[Task instructions]: Exact repetition of the data is the whole task.

[Data provided — start]

Task: estimate the HSE06 result for the (001) facet of HfTiO4 (hafnium titanate) in C2/m (12.9-Å-thick slab).
Answer: theoretical bandgap energy 4.81 eV
When HfTiO4 (orthorhombic, Pbcn) is measured, the optical gap is 3.42 eV (film, as deposited, indirect allowed transition, XPS Hf:Ti 0.48:0.52, optical absorption).

Q: What does r2SCAN give for the beta-NaFeO2-type magnesium silicon nitride(100) surface (13.3-Å-thick slab)?
A: The theoretical bandgap energy is 2.63 eV.
Experimentally, bulk MgSiN2 (Pna21) has a band gap of 5.6 eV (X-ray emission and absorption).

Q: What does PW91 give for Ti3F6Br2Cl4 in C2/m?
A: The theoretical bandgap energy is 0.86 eV.

Task: estimate the LDA result for a thin (100)-oriented layer of In (indium) (t ≈ 8 Å, outermost In atoms replaced with Sn).
Answer: theoretical bandgap energy 0.00 eV

Task: estimate the PBE result for LuYO3 in R32.
Answer: theoretical bandgap energy 4.29 eV

Task: estimate the PBEsol result for the AgY2KO4(010) surface in C2/m (3.4-Å-thick slab).
Answer: theoretical bandgap energy 2.15 eV

Q: What does HSE06@PBE give for alpha-cristobalite silica in P4_12_12?
A: The theoretical bandgap energy is 7.33 eV.
Experimentally, SiO2 (amorphous, fused silica) has a band gap of 9.0 eV (298 K).

Task: estimate the HSE06 result for the GeSiO4(001) surface in P-42_1m (16.7-Å-thick slab).
Answer: theoretical bandgap energy 2.76 eV

Task: estimate the HSE06 result for the zinc-blende cadmium sulphide(110) surface in F-43m (8.2-Å-thick slab).
Answer: theoretical bandgap energy 2.75 eV
In experiments on bulk CdS (sphalerite, F-43m), the band gap is 2.42 eV (298 K).

Task: estimate the r2SCAN result for BaSb2O6 (barium antimonate) in P-31m.
Answer: theoretical bandgap energy 3.79 eV

Q: What does HSE06@PBE give for a nanosheet of GaInSeTe in R3m (2 layers thick)?
A: The theoretical bandgap energy is 0.87 eV.

Q: What does HSE06@PBE give for Mo6Li2P3Cl3 in Pm?
A: The theoretical bandgap energy is 0.24 eV.

Q: What does PBE+D3(BJ) give for Sb4Se5S in Pmn2_1?
A: The theoretical bandgap energy is 0.81 eV.

Task: estimate the MS2 result for the Si3GeC2(010) surface in Cc (15.2-Å-thick slab).
Answer: theoretical bandgap energy 0.00 eV

Task: estimate the HSE06 result for a nanosheet of Bi2Sb2Te5Se in Cm (2 layers thick).
Answer: theoretical bandgap energy 0.71 eV

Task: estimate the HSE03 result for ThSiO4 in I41/amd.
Answer: theoretical bandgap energy 6.65 eV

Task: estimate the HSE06@PBE result for the (010) surface of GaAl4P4As in Cm (5.9 Å film).
Answer: theoretical bandgap energy 1.15 eV

Task: estimate the vdW-DF-C09 result for the (11-20) facet of nickeline (nickel arsenide) in P6_3/mmc (5.4-Å-thick slab).
Answer: theoretical bandgap energy 0.00 eV
When bulk NiAs (niccolite, P63/mmc) is measured, the band gap is 0 eV (metallic, no gap).

Task: estimate the GW (G0W0 from PBE) result for NaCl-type barium sulfide.
Answer: theoretical bandgap energy 3.43 eV
Experimentally, it has a band gap of 3.78 eV (rock salt, indirect).

Q: What does PBE give for a thin (001)-oriented layer of Cu4Pt (slab thickness ca. 13 Å, Miller indices {110} in the underlying cubic lattice, Ni substitution at the outermost Cu positions)?
A: The theoretical bandgap energy is 0.00 eV.

Task: estimate the LDA result for Cr3Ag3Se2STe3 in Cm.
Answer: theoretical bandgap energy 0.00 eV

Q: What does HSE06@PBE give for the AlGa2P2As(11-20) surface in P3m1 (7.8-Å-thick slab)?
A: The theoretical bandgap energy is 1.80 eV.

Task: estimate the HSE06 result for Sn2Pb3Se4S in Cm.
Answer: theoretical bandgap energy 0.53 eV

Task: estimate the HSE06@PBE result for the (100) surface of Ga2AlAs3 in Imm2 (6.1 Å film).
Answer: theoretical bandgap energy 0.95 eV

[Data provided — finish]

[Final answer]:
Task: estimate the HSE06 result for the (001) facet of HfTiO4 (hafnium titanate) in C2/m (12.9-Å-thick slab).
Answer: theoretical bandgap energy 4.81 eV
When HfTiO4 (orthorhombic, Pbcn) is measured, the optical gap is 3.42 eV (film, as deposited, indirect allowed transition, XPS Hf:Ti 0.48:0.52, optical absorption).

Q: What does r2SCAN give for the beta-NaFeO2-type magnesium silicon nitride(100) surface (13.3-Å-thick slab)?
A: The theoretical bandgap energy is 2.63 eV.
Experimentally, bulk MgSiN2 (Pna21) has a band gap of 5.6 eV (X-ray emission and absorption).

Q: What does PW91 give for Ti3F6Br2Cl4 in C2/m?
A: The theoretical bandgap energy is 0.86 eV.

Task: estimate the LDA result for a thin (100)-oriented layer of In (indium) (t ≈ 8 Å, outermost In atoms replaced with Sn).
Answer: theoretical bandgap energy 0.00 eV

Task: estimate the PBE result for LuYO3 in R32.
Answer: theoretical bandgap energy 4.29 eV

Task: estimate the PBEsol result for the AgY2KO4(010) surface in C2/m (3.4-Å-thick slab).
Answer: theoretical bandgap energy 2.15 eV

Q: What does HSE06@PBE give for alpha-cristobalite silica in P4_12_12?
A: The theoretical bandgap energy is 7.33 eV.
Experimentally, SiO2 (amorphous, fused silica) has a band gap of 9.0 eV (298 K).

Task: estimate the HSE06 result for the GeSiO4(001) surface in P-42_1m (16.7-Å-thick slab).
Answer: theoretical bandgap energy 2.76 eV

Task: estimate the HSE06 result for the zinc-blende cadmium sulphide(110) surface in F-43m (8.2-Å-thick slab).
Answer: theoretical bandgap energy 2.75 eV
In experiments on bulk CdS (sphalerite, F-43m), the band gap is 2.42 eV (298 K).

Task: estimate the r2SCAN result for BaSb2O6 (barium antimonate) in P-31m.
Answer: theoretical bandgap energy 3.79 eV

Q: What does HSE06@PBE give for a nanosheet of GaInSeTe in R3m (2 layers thick)?
A: The theoretical bandgap energy is 0.87 eV.

Q: What does HSE06@PBE give for Mo6Li2P3Cl3 in Pm?
A: The theoretical bandgap energy is 0.24 eV.

Q: What does PBE+D3(BJ) give for Sb4Se5S in Pmn2_1?
A: The theoretical bandgap energy is 0.81 eV.

Task: estimate the MS2 result for the Si3GeC2(010) surface in Cc (15.2-Å-thick slab).
Answer: theoretical bandgap energy 0.00 eV

Task: estimate the HSE06 result for a nanosheet of Bi2Sb2Te5Se in Cm (2 layers thick).
Answer: theoretical bandgap energy 0.71 eV

Task: estimate the HSE03 result for ThSiO4 in I41/amd.
Answer: theoretical bandgap energy 6.65 eV

Task: estimate the HSE06@PBE result for the (010) surface of GaAl4P4As in Cm (5.9 Å film).
Answer: theoretical bandgap energy 1.15 eV

Task: estimate the vdW-DF-C09 result for the (11-20) facet of nickeline (nickel arsenide) in P6_3/mmc (5.4-Å-thick slab).
Answer: theoretical bandgap energy 0.00 eV
When bulk NiAs (niccolite, P63/mmc) is measured, the band gap is 0 eV (metallic, no gap).

Task: estimate the GW (G0W0 from PBE) result for NaCl-type barium sulfide.
Answer: theoretical bandgap energy 3.43 eV
Experimentally, it has a band gap of 3.78 eV (rock salt, indirect).

Q: What does PBE give for a thin (001)-oriented layer of Cu4Pt (slab thickness ca. 13 Å, Miller indices {110} in the underlying cubic lattice, Ni substitution at the outermost Cu positions)?
A: The theoretical bandgap energy is 0.00 eV.

Task: estimate the LDA result for Cr3Ag3Se2STe3 in Cm.
Answer: theoretical bandgap energy 0.00 eV

Q: What does HSE06@PBE give for the AlGa2P2As(11-20) surface in P3m1 (7.8-Å-thick slab)?
A: The theoretical bandgap energy is 1.80 eV.

Task: estimate the HSE06 result for Sn2Pb3Se4S in Cm.
Answer: theoretical bandgap energy 0.53 eV

Task: estimate the HSE06@PBE result for the (100) surface of Ga2AlAs3 in Imm2 (6.1 Å film).
Answer: theoretical bandgap energy 0.95 eV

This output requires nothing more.